TASK =>
Some of the lines below need repeating. Reproduce exactly those between the lines holding "PET-OMat-S (machine-learned potential) gives" and "r²SCAN gives a neutral vacant La", inclusive.

RECORDED DATA =>
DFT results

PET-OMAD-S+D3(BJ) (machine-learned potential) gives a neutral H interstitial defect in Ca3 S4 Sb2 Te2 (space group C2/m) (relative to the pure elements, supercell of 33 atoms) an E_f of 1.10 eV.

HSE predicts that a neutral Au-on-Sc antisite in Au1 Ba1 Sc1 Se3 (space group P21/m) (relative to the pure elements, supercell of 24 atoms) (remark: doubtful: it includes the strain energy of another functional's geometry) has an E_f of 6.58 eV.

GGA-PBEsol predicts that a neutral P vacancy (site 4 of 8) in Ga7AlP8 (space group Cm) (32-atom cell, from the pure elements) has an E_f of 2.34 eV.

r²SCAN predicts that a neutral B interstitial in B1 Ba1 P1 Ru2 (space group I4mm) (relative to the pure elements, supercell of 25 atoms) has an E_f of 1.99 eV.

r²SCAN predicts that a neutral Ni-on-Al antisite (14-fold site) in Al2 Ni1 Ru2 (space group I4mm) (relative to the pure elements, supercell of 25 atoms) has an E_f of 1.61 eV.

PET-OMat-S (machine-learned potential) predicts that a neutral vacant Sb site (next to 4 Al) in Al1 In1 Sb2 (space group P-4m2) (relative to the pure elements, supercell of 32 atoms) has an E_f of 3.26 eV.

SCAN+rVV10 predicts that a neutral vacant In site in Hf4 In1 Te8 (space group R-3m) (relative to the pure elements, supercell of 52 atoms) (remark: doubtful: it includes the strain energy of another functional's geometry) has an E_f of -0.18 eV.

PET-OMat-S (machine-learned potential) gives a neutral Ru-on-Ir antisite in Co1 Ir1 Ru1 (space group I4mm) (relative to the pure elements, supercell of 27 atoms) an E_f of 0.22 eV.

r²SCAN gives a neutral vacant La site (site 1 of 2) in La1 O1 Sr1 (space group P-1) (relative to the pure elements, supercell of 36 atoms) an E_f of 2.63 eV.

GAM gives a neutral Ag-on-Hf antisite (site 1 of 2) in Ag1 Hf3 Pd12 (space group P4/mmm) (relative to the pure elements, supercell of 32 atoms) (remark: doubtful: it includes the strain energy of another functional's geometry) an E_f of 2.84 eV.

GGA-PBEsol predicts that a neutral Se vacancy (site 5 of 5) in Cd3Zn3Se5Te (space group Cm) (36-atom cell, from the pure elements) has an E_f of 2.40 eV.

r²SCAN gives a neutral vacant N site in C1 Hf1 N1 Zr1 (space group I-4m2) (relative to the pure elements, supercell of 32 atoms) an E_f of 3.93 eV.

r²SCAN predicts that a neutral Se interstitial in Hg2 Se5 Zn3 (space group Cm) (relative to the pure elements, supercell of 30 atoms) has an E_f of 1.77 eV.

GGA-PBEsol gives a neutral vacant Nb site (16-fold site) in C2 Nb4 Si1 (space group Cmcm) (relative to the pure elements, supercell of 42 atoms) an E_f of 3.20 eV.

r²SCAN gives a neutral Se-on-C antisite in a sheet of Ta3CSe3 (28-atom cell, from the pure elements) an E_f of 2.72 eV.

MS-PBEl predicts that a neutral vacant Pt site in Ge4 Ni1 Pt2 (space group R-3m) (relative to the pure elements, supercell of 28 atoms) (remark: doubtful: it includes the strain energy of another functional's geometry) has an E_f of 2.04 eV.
--
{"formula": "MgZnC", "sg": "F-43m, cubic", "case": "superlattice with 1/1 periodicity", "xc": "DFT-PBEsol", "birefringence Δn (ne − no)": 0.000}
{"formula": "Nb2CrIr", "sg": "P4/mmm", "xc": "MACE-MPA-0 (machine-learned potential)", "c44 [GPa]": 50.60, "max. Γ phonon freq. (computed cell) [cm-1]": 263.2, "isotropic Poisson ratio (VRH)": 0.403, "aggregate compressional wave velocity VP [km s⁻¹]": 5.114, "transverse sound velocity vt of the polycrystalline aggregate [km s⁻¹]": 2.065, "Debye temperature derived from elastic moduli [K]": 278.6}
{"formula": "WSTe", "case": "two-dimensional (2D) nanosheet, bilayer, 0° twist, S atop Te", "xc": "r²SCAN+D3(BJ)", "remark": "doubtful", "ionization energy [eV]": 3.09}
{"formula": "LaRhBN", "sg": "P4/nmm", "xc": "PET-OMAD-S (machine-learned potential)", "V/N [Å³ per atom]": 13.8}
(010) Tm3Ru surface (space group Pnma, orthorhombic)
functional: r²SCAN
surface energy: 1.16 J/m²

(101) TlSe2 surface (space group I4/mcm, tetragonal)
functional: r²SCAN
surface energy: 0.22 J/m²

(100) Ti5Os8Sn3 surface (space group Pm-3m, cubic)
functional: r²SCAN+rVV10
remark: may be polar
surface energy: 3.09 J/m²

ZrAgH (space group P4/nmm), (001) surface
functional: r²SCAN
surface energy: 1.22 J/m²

RESPONSE BOX =>
PET-OMat-S (machine-learned potential) gives a neutral Ru-on-Ir antisite in Co1 Ir1 Ru1 (space group I4mm) (relative to the pure elements, supercell of 27 atoms) an E_f of 0.22 eV.

r²SCAN gives a neutral vacant La site (site 1 of 2) in La1 O1 Sr1 (space group P-1) (relative to the pure elements, supercell of 36 atoms) an E_f of 2.63 eV.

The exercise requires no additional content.